(Aim of the exercise) Retype the material exactly, ending with the line containing "delafossite CuAlO₂ (space".

(Given records)
Simulation summary

Cd₃Zn₅S₆Te₂ (space group P3m1) by HISS+SOC → mean electron effective mass 0.19 m_e
COTe (space group R3m), +2% axial strain along [112̄0] at fixed cross-section by vdW-DF-cx (remark: doubtful) → mean electron effective mass 1.20 m_e
Na6Si2O7 (space group C2/m) by r2SCAN meta-GGA → mean electron effective mass 0.59 m_e
orthorhombic tridymite (SiO2) (space group C2221) by HSE06 hybrid DFT → mean electron effective mass 0.56 m_e; vs observed: SiO2 (amorphous): electron mass 0.5 m_e (film, tunnelling effective mass, thermally grown thin oxide, Fowler-Nordheim tunnelling)
C₅FeS₅ (space group C2/c), P = 6 GPa by HSE06 hybrid DFT → mean electron effective mass 3.32 m_e
TiSOCl₆ (space group P1̄), (001) biaxial strain, ε∥ = -3%, ε⊥ = 0 by rev-vdW-DF2 → mean electron effective mass 2.24 m_e
ZrTeSe₄ (space group C2/m), (100) biaxial strain, ε∥ = +3%, ε⊥ = 0 by r²SCAN+D3(BJ) → mean electron effective mass 0.15 m_e
MgB4 (space group Pnma), +3.6% biaxial strain in the (001) plane, other dimensions held by MS-PBEl (remark: doubtful: the gap is so narrow that the bands may be inverted) → mean electron effective mass 0.44 m_e
C14H12F12I2N2 (space group P-1), at 2 GPa by SCAN+rVV10 (remark: doubtful) → mean electron effective mass 7.28 m_e
SrBi₂SnO₆ (space group R3), ε_biax = -2.4% in the (101̄0) plane by DFT (PBEsol) → mean electron effective mass 1.02 m_e
Cd₃Sn₃S₄Se₂ (space group C2/m) by mBEEF (remark: doubtful) → mean electron effective mass 0.21 m_e
Ag₂HfSO₆ (space group R3) by DFT (PBEsol) → mean electron effective mass 0.38 m_e
CsNa₂TaSe₄ (space group I4̄2m) by AM05 → mean electron effective mass 0.88 m_e
SrMgS2 (space group Pmmn) by TASK → mean electron effective mass 0.50 m_e
delafossite CuAlO₂ (space group R3̄m), uniaxial [0001] strain of -2% by r2SCAN meta-GGA → mean electron effective mass 0.76 m_e
C₆Cl₄O₂ (space group P2₁/c), P = 4.5 GPa by r²SCAN+D3(BJ) (remark: doubtful) → mean electron effective mass 2.26 m_e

(Exercise solution)
Simulation summary

Cd₃Zn₅S₆Te₂ (space group P3m1) by HISS+SOC → mean electron effective mass 0.19 m_e
COTe (space group R3m), +2% axial strain along [112̄0] at fixed cross-section by vdW-DF-cx (remark: doubtful) → mean electron effective mass 1.20 m_e
Na6Si2O7 (space group C2/m) by r2SCAN meta-GGA → mean electron effective mass 0.59 m_e
orthorhombic tridymite (SiO2) (space group C2221) by HSE06 hybrid DFT → mean electron effective mass 0.56 m_e; vs observed: SiO2 (amorphous): electron mass 0.5 m_e (film, tunnelling effective mass, thermally grown thin oxide, Fowler-Nordheim tunnelling)
C₅FeS₅ (space group C2/c), P = 6 GPa by HSE06 hybrid DFT → mean electron effective mass 3.32 m_e
TiSOCl₆ (space group P1̄), (001) biaxial strain, ε∥ = -3%, ε⊥ = 0 by rev-vdW-DF2 → mean electron effective mass 2.24 m_e
ZrTeSe₄ (space group C2/m), (100) biaxial strain, ε∥ = +3%, ε⊥ = 0 by r²SCAN+D3(BJ) → mean electron effective mass 0.15 m_e
MgB4 (space group Pnma), +3.6% biaxial strain in the (001) plane, other dimensions held by MS-PBEl (remark: doubtful: the gap is so narrow that the bands may be inverted) → mean electron effective mass 0.44 m_e
C14H12F12I2N2 (space group P-1), at 2 GPa by SCAN+rVV10 (remark: doubtful) → mean electron effective mass 7.28 m_e
SrBi₂SnO₆ (space group R3), ε_biax = -2.4% in the (101̄0) plane by DFT (PBEsol) → mean electron effective mass 1.02 m_e
Cd₃Sn₃S₄Se₂ (space group C2/m) by mBEEF (remark: doubtful) → mean electron effective mass 0.21 m_e
Ag₂HfSO₆ (space group R3) by DFT (PBEsol) → mean electron effective mass 0.38 m_e
CsNa₂TaSe₄ (space group I4̄2m) by AM05 → mean electron effective mass 0.88 m_e
SrMgS2 (space group Pmmn) by TASK → mean electron effective mass 0.50 m_e
delafossite CuAlO₂ (space group R3̄m), uniaxial [0001] strain of -2% by r2SCAN meta-GGA → mean electron effective mass 0.76 m_e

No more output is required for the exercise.